YOUR OBJECTIVE » Output the entire listing below exactly as it stands.

┌─ SUPPLIED INFORMATION

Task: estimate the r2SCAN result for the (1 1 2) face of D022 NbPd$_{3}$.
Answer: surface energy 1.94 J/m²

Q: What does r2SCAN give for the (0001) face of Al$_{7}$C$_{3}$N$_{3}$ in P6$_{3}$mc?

└─

RESULT »
Task: estimate the r2SCAN result for the (1 1 2) face of D022 NbPd$_{3}$.
Answer: surface energy 1.94 J/m²

Q: What does r2SCAN give for the (0001) face of Al$_{7}$C$_{3}$N$_{3}$ in P6$_{3}$mc?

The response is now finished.